From the top of the records below down to the line containing "O 5.937 9.341 5.176", reproduce every line exactly.

☆ ☆ ☆

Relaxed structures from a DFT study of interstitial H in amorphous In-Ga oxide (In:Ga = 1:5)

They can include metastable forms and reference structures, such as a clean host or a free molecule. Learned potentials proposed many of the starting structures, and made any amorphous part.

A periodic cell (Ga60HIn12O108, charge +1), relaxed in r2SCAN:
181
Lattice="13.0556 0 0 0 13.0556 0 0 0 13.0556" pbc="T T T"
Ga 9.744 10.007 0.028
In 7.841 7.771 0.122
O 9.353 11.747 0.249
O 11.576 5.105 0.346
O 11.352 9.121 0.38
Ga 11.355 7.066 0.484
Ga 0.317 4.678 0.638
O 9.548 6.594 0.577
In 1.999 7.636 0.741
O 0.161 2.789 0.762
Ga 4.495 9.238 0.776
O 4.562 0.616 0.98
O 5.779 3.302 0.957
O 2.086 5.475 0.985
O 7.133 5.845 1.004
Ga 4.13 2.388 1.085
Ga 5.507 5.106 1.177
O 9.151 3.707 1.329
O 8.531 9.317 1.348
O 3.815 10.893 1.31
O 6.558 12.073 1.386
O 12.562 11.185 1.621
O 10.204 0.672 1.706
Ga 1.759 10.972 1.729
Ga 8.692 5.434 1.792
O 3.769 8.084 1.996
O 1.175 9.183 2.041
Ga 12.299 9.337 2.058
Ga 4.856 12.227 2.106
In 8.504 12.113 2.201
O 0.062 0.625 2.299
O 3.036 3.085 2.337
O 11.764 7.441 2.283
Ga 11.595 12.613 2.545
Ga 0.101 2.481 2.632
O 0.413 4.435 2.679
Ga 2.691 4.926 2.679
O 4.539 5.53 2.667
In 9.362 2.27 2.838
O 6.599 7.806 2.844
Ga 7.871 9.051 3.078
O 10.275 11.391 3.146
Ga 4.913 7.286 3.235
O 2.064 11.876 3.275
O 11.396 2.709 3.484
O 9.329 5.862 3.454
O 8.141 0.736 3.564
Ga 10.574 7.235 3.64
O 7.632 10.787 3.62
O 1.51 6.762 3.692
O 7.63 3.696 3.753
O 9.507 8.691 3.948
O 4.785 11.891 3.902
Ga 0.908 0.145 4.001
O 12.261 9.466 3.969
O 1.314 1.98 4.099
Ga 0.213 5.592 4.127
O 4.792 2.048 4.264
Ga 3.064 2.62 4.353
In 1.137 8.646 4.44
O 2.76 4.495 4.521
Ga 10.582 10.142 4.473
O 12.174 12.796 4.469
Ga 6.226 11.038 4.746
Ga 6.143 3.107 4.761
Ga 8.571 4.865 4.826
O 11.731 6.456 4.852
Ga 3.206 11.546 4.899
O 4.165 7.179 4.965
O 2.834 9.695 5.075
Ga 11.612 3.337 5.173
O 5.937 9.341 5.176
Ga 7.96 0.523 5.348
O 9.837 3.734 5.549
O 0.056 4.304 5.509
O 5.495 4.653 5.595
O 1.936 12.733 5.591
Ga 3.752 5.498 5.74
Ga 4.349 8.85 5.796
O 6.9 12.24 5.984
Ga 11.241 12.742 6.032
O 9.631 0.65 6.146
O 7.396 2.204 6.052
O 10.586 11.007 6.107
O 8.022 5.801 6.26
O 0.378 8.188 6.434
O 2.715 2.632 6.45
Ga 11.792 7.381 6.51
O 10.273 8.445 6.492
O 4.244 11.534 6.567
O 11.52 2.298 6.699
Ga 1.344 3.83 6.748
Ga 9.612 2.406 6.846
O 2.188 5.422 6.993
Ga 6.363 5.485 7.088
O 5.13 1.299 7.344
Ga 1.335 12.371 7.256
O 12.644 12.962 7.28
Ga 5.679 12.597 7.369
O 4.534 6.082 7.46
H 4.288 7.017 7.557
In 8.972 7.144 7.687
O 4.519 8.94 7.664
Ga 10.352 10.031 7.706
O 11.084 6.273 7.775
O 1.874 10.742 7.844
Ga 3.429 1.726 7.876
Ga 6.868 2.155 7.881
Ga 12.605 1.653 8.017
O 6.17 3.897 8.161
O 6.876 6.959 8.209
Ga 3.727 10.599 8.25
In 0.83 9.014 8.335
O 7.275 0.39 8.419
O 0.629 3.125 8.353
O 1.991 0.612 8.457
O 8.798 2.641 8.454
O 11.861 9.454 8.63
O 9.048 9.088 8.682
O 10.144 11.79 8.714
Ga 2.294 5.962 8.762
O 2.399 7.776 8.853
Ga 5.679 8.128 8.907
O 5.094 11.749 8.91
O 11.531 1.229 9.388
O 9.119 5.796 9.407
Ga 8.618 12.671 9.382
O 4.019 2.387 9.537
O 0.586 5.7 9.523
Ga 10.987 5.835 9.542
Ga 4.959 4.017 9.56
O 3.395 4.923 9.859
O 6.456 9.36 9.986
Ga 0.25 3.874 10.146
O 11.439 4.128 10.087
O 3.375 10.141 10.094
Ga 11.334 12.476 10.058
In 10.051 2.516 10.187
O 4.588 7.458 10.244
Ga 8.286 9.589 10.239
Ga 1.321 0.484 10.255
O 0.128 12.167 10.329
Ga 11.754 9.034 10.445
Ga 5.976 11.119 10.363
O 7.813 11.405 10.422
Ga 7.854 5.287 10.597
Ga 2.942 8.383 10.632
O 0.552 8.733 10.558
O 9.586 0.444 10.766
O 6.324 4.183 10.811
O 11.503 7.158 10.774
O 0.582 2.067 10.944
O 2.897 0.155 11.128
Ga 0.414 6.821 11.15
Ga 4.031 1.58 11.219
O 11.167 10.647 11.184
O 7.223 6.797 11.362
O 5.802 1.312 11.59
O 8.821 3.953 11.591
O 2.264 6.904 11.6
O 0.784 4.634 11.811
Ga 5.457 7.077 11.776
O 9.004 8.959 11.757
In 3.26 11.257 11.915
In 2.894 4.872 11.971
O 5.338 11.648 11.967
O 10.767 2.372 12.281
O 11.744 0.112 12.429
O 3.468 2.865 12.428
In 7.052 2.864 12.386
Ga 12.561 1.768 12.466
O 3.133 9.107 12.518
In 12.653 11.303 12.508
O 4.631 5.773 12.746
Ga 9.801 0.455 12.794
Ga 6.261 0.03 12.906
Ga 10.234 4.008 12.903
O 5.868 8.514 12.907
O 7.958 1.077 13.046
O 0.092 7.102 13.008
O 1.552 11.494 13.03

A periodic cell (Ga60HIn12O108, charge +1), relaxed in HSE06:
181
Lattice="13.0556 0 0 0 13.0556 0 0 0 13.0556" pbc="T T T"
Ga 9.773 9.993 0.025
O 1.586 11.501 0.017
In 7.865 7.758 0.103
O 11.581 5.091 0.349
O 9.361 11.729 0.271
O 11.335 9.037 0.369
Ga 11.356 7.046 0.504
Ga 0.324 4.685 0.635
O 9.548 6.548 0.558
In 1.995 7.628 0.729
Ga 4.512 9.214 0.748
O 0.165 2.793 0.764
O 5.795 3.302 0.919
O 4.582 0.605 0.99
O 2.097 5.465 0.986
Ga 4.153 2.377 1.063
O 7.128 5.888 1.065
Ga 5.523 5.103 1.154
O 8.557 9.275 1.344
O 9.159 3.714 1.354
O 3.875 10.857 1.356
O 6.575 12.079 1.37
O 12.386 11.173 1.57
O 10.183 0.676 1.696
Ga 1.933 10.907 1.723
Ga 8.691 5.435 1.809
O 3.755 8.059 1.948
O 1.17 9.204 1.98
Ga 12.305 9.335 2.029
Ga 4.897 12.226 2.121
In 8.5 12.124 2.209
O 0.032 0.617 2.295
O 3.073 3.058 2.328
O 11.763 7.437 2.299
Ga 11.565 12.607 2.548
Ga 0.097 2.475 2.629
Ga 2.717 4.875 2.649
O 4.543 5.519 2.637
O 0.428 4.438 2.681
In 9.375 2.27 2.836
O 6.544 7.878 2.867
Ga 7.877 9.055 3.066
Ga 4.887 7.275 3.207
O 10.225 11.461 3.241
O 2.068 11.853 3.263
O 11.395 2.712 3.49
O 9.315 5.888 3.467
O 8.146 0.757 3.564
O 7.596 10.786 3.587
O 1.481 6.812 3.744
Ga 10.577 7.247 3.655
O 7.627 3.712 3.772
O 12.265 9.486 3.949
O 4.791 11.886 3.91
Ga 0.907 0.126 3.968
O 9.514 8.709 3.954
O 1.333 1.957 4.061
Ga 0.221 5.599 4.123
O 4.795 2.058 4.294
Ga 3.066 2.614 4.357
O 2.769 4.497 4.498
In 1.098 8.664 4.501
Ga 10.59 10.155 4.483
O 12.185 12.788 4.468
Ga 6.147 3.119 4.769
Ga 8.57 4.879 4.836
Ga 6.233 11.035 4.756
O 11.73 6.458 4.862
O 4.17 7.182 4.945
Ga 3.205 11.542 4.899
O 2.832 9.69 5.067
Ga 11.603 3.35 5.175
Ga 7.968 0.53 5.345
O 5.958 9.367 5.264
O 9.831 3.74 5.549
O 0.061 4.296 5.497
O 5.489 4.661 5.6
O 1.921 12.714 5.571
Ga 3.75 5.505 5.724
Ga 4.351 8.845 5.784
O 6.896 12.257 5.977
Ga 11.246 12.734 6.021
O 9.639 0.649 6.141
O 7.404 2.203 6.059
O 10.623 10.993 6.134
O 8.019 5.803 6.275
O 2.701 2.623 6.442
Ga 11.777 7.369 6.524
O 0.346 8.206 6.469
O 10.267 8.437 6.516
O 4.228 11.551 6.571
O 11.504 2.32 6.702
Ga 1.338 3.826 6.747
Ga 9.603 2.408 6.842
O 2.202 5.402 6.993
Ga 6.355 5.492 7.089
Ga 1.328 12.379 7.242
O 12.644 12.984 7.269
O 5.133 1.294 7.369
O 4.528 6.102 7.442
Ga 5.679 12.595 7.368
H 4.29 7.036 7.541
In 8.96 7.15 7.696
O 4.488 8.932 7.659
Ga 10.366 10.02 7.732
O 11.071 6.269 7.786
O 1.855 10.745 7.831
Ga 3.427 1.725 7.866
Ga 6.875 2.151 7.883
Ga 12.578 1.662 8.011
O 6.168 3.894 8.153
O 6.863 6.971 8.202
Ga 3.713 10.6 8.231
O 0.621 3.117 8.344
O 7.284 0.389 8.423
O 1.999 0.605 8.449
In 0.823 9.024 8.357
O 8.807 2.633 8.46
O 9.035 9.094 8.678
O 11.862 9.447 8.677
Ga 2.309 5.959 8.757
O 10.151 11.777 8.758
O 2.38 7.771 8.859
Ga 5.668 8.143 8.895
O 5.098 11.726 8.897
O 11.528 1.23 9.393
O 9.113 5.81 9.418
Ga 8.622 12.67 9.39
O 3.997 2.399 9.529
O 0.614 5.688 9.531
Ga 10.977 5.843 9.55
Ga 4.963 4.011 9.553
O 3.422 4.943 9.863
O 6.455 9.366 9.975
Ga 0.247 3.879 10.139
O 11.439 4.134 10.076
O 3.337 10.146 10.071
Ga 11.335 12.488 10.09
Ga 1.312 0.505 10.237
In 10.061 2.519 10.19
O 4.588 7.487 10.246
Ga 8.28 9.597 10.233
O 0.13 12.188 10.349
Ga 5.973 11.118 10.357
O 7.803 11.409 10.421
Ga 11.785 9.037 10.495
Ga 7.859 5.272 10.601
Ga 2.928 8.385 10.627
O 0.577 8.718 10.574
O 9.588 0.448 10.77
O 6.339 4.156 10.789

☆ ☆ ☆

▶ Your solution:
Relaxed structures from a DFT study of interstitial H in amorphous In-Ga oxide (In:Ga = 1:5)

They can include metastable forms and reference structures, such as a clean host or a free molecule. Learned potentials proposed many of the starting structures, and made any amorphous part.

A periodic cell (Ga60HIn12O108, charge +1), relaxed in r2SCAN:
181
Lattice="13.0556 0 0 0 13.0556 0 0 0 13.0556" pbc="T T T"
Ga 9.744 10.007 0.028
In 7.841 7.771 0.122
O 9.353 11.747 0.249
O 11.576 5.105 0.346
O 11.352 9.121 0.38
Ga 11.355 7.066 0.484
Ga 0.317 4.678 0.638
O 9.548 6.594 0.577
In 1.999 7.636 0.741
O 0.161 2.789 0.762
Ga 4.495 9.238 0.776
O 4.562 0.616 0.98
O 5.779 3.302 0.957
O 2.086 5.475 0.985
O 7.133 5.845 1.004
Ga 4.13 2.388 1.085
Ga 5.507 5.106 1.177
O 9.151 3.707 1.329
O 8.531 9.317 1.348
O 3.815 10.893 1.31
O 6.558 12.073 1.386
O 12.562 11.185 1.621
O 10.204 0.672 1.706
Ga 1.759 10.972 1.729
Ga 8.692 5.434 1.792
O 3.769 8.084 1.996
O 1.175 9.183 2.041
Ga 12.299 9.337 2.058
Ga 4.856 12.227 2.106
In 8.504 12.113 2.201
O 0.062 0.625 2.299
O 3.036 3.085 2.337
O 11.764 7.441 2.283
Ga 11.595 12.613 2.545
Ga 0.101 2.481 2.632
O 0.413 4.435 2.679
Ga 2.691 4.926 2.679
O 4.539 5.53 2.667
In 9.362 2.27 2.838
O 6.599 7.806 2.844
Ga 7.871 9.051 3.078
O 10.275 11.391 3.146
Ga 4.913 7.286 3.235
O 2.064 11.876 3.275
O 11.396 2.709 3.484
O 9.329 5.862 3.454
O 8.141 0.736 3.564
Ga 10.574 7.235 3.64
O 7.632 10.787 3.62
O 1.51 6.762 3.692
O 7.63 3.696 3.753
O 9.507 8.691 3.948
O 4.785 11.891 3.902
Ga 0.908 0.145 4.001
O 12.261 9.466 3.969
O 1.314 1.98 4.099
Ga 0.213 5.592 4.127
O 4.792 2.048 4.264
Ga 3.064 2.62 4.353
In 1.137 8.646 4.44
O 2.76 4.495 4.521
Ga 10.582 10.142 4.473
O 12.174 12.796 4.469
Ga 6.226 11.038 4.746
Ga 6.143 3.107 4.761
Ga 8.571 4.865 4.826
O 11.731 6.456 4.852
Ga 3.206 11.546 4.899
O 4.165 7.179 4.965
O 2.834 9.695 5.075
Ga 11.612 3.337 5.173
O 5.937 9.341 5.176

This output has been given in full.